**Required work**
If a line in the data below holds the word "lived", include it in the count. Give only the final number.

**Dataset excerpt**
■ ■ ■

PF3 adsorbed on Ru/Si-terminated CsCl-type RuSi(110) by RPBE//rev-vdW-DF2 (remark: the same calculation in rev-vdW-DF2 missed its lab check on binding energies) => harmonic free energy of adsorption at 10 Pa (200 °C) 0.31 eV, harmonic free energy of adsorption at 10 Pa (300 °C) 0.56 eV, harmonic free energy of adsorption at 10 Pa (400 °C) 0.80 eV
CH2CO on the (10-15) surface of ruthenium by rev-vdW-DF2 (remark: this method missed its lab check on binding energies) => harmonic free energy of adsorption at 10 Pa (200 °C) -1.00 eV, harmonic free energy of adsorption at 10 Pa (300 °C) -0.72 eV, harmonic free energy of adsorption at 10 Pa (400 °C) -0.44 eV
Al(CH3)2F adsorbed on the Al/Co-terminated CoAl(110) surface by rev-vdW-DF2 (remark: this method missed its lab check on binding energies; some starts fell apart, so it may be short-lived) => harmonic free energy of adsorption at 10 Pa (200 °C) 0.07 eV, harmonic free energy of adsorption at 10 Pa (300 °C) 0.33 eV, harmonic free energy of adsorption at 10 Pa (400 °C) 0.60 eV
SiBr2 adsorbed on Si-terminated hexagonal MoSi2(10-11) by r2SCAN+rVV10//rev-vdW-DF2 (remark: the same calculation in rev-vdW-DF2 missed its lab check on binding energies; some starts fell apart, so it may be short-lived) => harmonic free energy of adsorption at 10 Pa (200 °C) -1.43 eV, harmonic free energy of adsorption at 10 Pa (300 °C) -1.17 eV, harmonic free energy of adsorption at 10 Pa (400 °C) -0.91 eV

■ ■ ■

**Written answer**
2